Task instructions>
In the records below, some lines contain the word "electron". Copy each of them.

Saved entries:
When GeIn4STe6 [P-3m1, #164] is calculated with rev-vdW-DF2, the density of states N(E) averaged over approximately EF ± 0.4 eV is 0.380 states/eV per atom.
When KGaBr6 [P1] is calculated with r²SCANh, the calculated bandgap is 3.18 eV.
Experiment gives unstrained HfS2 (P-3m1) a band gap of 2.0 eV (indirect). When CdI2-type hafnium disulfide (uniaxially strained by +2% along [0001], zero transverse strain) is calculated with rev-vdW-DF2, the calculated bandgap is 1.00 eV.
We ran HSE06+D3(BJ) on C4H8N10S8 [P-1, #2] and found that its calculated bandgap is 1.87 eV.
We ran GGA-PBEsol on ScInSe2 [R3m] and found that its mean atomic volume is 24.3 Å³ per atom.
We ran OFR2 on BaTaO2 [C2/m] and found that its formation energy per atom is -1.90 eV/atom.
When the Mn-Fe-Al compound MnFe2Al [P4/mmm, #123] (fixed MnFe2Ga cell) is calculated with LDA, the orbital magnetic moment of the most magnetic element is 0.015 μB.
We ran GGA-PBEsol on the sodium scandium indium chloride Na2ScInCl6 [R3, #146] (ε_[1-100] = +1.5%, uniaxial) (remark: doubtful) and found that its electron effective mass is 4.90 m₀.
When the manganese cadmium sulfide MnCdS2 [P-4m2, #115] is calculated with r²SCAN+rVV10 (remark: not the ground state), the highest spin moment of any atom is 4.451 μB and the median optical transition energy is 5.578 eV.
We ran EAM (force field) on the Zr-Ni-Cu compound Zr4NiCu [I422, #97] and found that its mean atomic volume is 17.9 Å³ per atom.
When the vanadium boride V3B2 [P4/mbm, #127] (ε_biax = +1.6% in the (001) plane) is calculated with GGA-PBEsol (remark: doubtful: two programs disagree under PBEsol), the 589 nm reflectivity is 48.87 %, the extinction coefficient κ (λ = 589 nm) is 2.664 and the extinction coefficient κ (λ = 193 nm) is 2.197.
We ran vdW-DF-C09 on AlNaS4Si [I-4, #82] and found that its calculated direct gap Eg,dir is 3.762 eV.
When La2Co4GeSb3 [P-4m2] is calculated with r²SCAN, the mean atomic volume is 19.2 Å³ per atom.
When CsBrF2 [P63/mmc] is calculated with PET-MAD-S 1.6 (machine-learned potential), the stiffness matrix element C11 is 23.20 GPa, the stiffness matrix element C12 is 14.75 GPa, the stiffness matrix element C13 is 12.59 GPa, the stiffness matrix element C33 is 13.33 GPa and the stiffness matrix element C44 is -2.36 GPa.
We ran LMBJ on Al3As2P [I-4m2, #119] (remark: doubtful) and found that its electron effective mass is 0.36 m₀.
We ran HSE on the Y-Ta-Ga compound YTaGa [P4/nmm, #129] and found that its density of states N(E) averaged over approximately EF ± 0.2 eV is 0.363 states/eV per atom.
When the cobalt vanadium germanide CoV3Ge2 [P3m1, #156] is calculated with GGA-PBEsol, the density of states N(E) averaged over approximately EF ± 0.4 eV is 0.993 states/eV per atom, the DOS spin polarization near EF is -1.72 % and the highest spin moment of any atom is 0.341 μB.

Expected answer>
We ran GGA-PBEsol on the sodium scandium indium chloride Na2ScInCl6 [R3, #146] (ε_[1-100] = +1.5%, uniaxial) (remark: doubtful) and found that its electron effective mass is 4.90 m₀.
We ran LMBJ on Al3As2P [I-4m2, #119] (remark: doubtful) and found that its electron effective mass is 0.36 m₀.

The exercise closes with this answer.